**Task statement**
Up through the line that contains "sphalerite SeZn, (Ga<sub>Zn</sub>", retype the entries exactly, beginning at the very first line.

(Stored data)
·····
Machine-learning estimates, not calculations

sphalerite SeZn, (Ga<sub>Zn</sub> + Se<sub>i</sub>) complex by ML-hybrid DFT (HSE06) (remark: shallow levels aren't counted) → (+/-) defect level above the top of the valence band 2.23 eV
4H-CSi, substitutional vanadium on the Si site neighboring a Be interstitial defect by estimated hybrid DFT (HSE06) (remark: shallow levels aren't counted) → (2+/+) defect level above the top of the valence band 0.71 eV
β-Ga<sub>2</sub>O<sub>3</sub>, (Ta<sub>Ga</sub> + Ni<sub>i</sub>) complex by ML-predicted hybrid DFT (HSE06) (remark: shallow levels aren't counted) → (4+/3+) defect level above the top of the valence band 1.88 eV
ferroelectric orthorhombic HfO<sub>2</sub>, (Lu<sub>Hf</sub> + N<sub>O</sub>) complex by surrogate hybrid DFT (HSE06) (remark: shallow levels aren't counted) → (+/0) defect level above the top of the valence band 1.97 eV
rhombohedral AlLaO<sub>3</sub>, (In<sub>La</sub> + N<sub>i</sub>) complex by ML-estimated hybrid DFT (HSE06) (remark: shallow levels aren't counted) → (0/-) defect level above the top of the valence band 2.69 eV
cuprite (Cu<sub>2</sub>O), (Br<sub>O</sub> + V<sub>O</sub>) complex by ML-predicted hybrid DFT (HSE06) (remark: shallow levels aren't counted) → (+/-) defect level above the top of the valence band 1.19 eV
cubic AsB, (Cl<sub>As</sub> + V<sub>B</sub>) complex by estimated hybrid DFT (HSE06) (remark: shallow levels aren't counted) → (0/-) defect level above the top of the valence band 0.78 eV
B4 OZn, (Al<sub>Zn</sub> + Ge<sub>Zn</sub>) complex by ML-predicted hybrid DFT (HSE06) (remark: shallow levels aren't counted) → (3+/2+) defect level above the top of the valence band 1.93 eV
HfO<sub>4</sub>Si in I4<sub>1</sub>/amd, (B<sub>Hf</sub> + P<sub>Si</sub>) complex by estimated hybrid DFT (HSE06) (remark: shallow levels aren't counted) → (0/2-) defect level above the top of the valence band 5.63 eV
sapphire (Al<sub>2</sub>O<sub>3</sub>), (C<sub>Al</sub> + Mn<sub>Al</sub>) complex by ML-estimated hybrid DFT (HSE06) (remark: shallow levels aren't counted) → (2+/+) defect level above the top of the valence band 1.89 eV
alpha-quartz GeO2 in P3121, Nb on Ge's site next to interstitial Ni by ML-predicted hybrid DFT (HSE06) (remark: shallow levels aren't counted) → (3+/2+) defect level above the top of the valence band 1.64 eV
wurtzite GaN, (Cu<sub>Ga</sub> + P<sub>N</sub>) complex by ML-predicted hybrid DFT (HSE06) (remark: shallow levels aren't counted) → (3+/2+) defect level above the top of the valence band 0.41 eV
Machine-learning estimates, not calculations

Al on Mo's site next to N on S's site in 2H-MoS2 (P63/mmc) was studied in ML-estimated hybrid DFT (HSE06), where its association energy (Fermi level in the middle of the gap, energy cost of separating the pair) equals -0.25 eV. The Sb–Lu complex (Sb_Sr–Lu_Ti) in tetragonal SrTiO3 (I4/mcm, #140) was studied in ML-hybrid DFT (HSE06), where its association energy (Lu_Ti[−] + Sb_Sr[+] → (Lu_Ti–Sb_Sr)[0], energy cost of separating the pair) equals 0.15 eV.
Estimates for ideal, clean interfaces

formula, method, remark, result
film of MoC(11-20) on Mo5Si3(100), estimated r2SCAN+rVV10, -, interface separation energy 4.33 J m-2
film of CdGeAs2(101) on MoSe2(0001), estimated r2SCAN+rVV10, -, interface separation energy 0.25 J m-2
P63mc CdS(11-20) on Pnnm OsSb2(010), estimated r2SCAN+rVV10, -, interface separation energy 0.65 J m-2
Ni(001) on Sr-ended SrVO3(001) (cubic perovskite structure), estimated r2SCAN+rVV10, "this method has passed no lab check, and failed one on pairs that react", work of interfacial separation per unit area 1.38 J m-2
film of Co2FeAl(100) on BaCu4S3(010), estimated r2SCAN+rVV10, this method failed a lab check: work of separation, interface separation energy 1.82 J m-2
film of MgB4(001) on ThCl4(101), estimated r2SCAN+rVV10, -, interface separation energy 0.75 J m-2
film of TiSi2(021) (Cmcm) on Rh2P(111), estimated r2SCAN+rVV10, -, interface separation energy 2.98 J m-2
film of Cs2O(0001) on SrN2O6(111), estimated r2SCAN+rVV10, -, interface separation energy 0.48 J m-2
·····
**Answer to the exercise**
Machine-learning estimates, not calculations

sphalerite SeZn, (Ga<sub>Zn</sub> + Se<sub>i</sub>) complex by ML-hybrid DFT (HSE06) (remark: shallow levels aren't counted) → (+/-) defect level above the top of the valence band 2.23 eV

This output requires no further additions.